WORK ORDER:
Could you print each of the records below exactly?

SUPPLIED ENTRIES:
*** Begin section ***
At the r2SCAN level, PbZnTeO₆ (P321) shows a heat of formation of -1.20 eV atom⁻¹.
At the r2SCAN level, MgZnS2 (P-4m2) shows a heat of formation of -1.30 eV atom⁻¹.
According to r2SCAN+rVV10, Sr₆MgTh₆F₃₀ (R3̄) has a heat of formation of -4.08 eV atom⁻¹.
At the r2SCAN level, Ti₂PbB (Cmcm) shows a heat of formation of -0.37 eV atom⁻¹.
At the r2SCAN level, Bi₂In₁₃Se₂₁ (R3̄) shows a heat of formation of -0.61 eV atom⁻¹.
At the r2SCAN level, AgNiAlBr₆ (R3) shows a heat of formation of -0.88 eV atom⁻¹.
According to r2SCAN, ScZr5C6 (C2/m) has a heat of formation of -0.91 eV atom⁻¹.
At the r2SCAN+rVV10 level, Cs₅Sc₁₂O₈N₈ (P2/m) shows a heat of formation of -2.50 eV atom⁻¹.
According to r2SCAN, Mg2VB5 (R-3m) has a heat of formation of -0.39 eV atom⁻¹.
According to r2SCAN+rVV10, ScGeSe₃ (P3̄1m) has a heat of formation of -1.11 eV atom⁻¹.
At the r2SCAN+rVV10 level, Sn₂SbSe₆ (P3̄1m) shows a heat of formation of -0.35 eV atom⁻¹.
At the r2SCAN level, Ac₂SiSe (I4₁/amd) shows a heat of formation of -1.50 eV atom⁻¹.
According to r2SCAN, Ni3Pt5 (P-3m1) has a heat of formation of -0.09 eV atom⁻¹.
At the r2SCAN level, Ba₂Ac₂GeSe₂S (Pmma) shows a heat of formation of -1.98 eV atom⁻¹.
When TaN (B35 type, P6/mmm) is measured, the formation enthalpy is -59 kcal/mol (298 K). At the revTPSS level, epsilon-TaN (P6̄2m) shows a heat of formation of -1.22 eV atom⁻¹.
At the r2SCAN level, LiNbW3S8 (P63/mmc) shows a heat of formation of -1.09 eV atom⁻¹.
At the r2SCANh level, Mg2Ni2Ta2O9 (P-3c1) shows a heat of formation of -2.68 eV atom⁻¹.
At the r2SCAN level, rhombohedral CuScO₂ shows a heat of formation of -2.60 eV atom⁻¹.
According to r2SCAN+rVV10, In₉Se₈ (P6̄m2) has a heat of formation of -0.53 eV atom⁻¹.
According to r2SCAN, triclinic CaGe₂O₅ has a heat of formation of -2.27 eV atom⁻¹.
According to r2SCAN+rVV10, Ca4Sc7HfZr4AsS23 (P1) has a heat of formation of -2.08 eV atom⁻¹.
*** End section ***
ANSWER FOR THIS EXERCISE:
At the r2SCAN level, PbZnTeO₆ (P321) shows a heat of formation of -1.20 eV atom⁻¹.
At the r2SCAN level, MgZnS2 (P-4m2) shows a heat of formation of -1.30 eV atom⁻¹.
According to r2SCAN+rVV10, Sr₆MgTh₆F₃₀ (R3̄) has a heat of formation of -4.08 eV atom⁻¹.
At the r2SCAN level, Ti₂PbB (Cmcm) shows a heat of formation of -0.37 eV atom⁻¹.
At the r2SCAN level, Bi₂In₁₃Se₂₁ (R3̄) shows a heat of formation of -0.61 eV atom⁻¹.
At the r2SCAN level, AgNiAlBr₆ (R3) shows a heat of formation of -0.88 eV atom⁻¹.
According to r2SCAN, ScZr5C6 (C2/m) has a heat of formation of -0.91 eV atom⁻¹.
At the r2SCAN+rVV10 level, Cs₅Sc₁₂O₈N₈ (P2/m) shows a heat of formation of -2.50 eV atom⁻¹.
According to r2SCAN, Mg2VB5 (R-3m) has a heat of formation of -0.39 eV atom⁻¹.
According to r2SCAN+rVV10, ScGeSe₃ (P3̄1m) has a heat of formation of -1.11 eV atom⁻¹.
At the r2SCAN+rVV10 level, Sn₂SbSe₆ (P3̄1m) shows a heat of formation of -0.35 eV atom⁻¹.
At the r2SCAN level, Ac₂SiSe (I4₁/amd) shows a heat of formation of -1.50 eV atom⁻¹.
According to r2SCAN, Ni3Pt5 (P-3m1) has a heat of formation of -0.09 eV atom⁻¹.
At the r2SCAN level, Ba₂Ac₂GeSe₂S (Pmma) shows a heat of formation of -1.98 eV atom⁻¹.
When TaN (B35 type, P6/mmm) is measured, the formation enthalpy is -59 kcal/mol (298 K). At the revTPSS level, epsilon-TaN (P6̄2m) shows a heat of formation of -1.22 eV atom⁻¹.
At the r2SCAN level, LiNbW3S8 (P63/mmc) shows a heat of formation of -1.09 eV atom⁻¹.
At the r2SCANh level, Mg2Ni2Ta2O9 (P-3c1) shows a heat of formation of -2.68 eV atom⁻¹.
At the r2SCAN level, rhombohedral CuScO₂ shows a heat of formation of -2.60 eV atom⁻¹.
According to r2SCAN+rVV10, In₉Se₈ (P6̄m2) has a heat of formation of -0.53 eV atom⁻¹.
According to r2SCAN, triclinic CaGe₂O₅ has a heat of formation of -2.27 eV atom⁻¹.
According to r2SCAN+rVV10, Ca4Sc7HfZr4AsS23 (P1) has a heat of formation of -2.08 eV atom⁻¹.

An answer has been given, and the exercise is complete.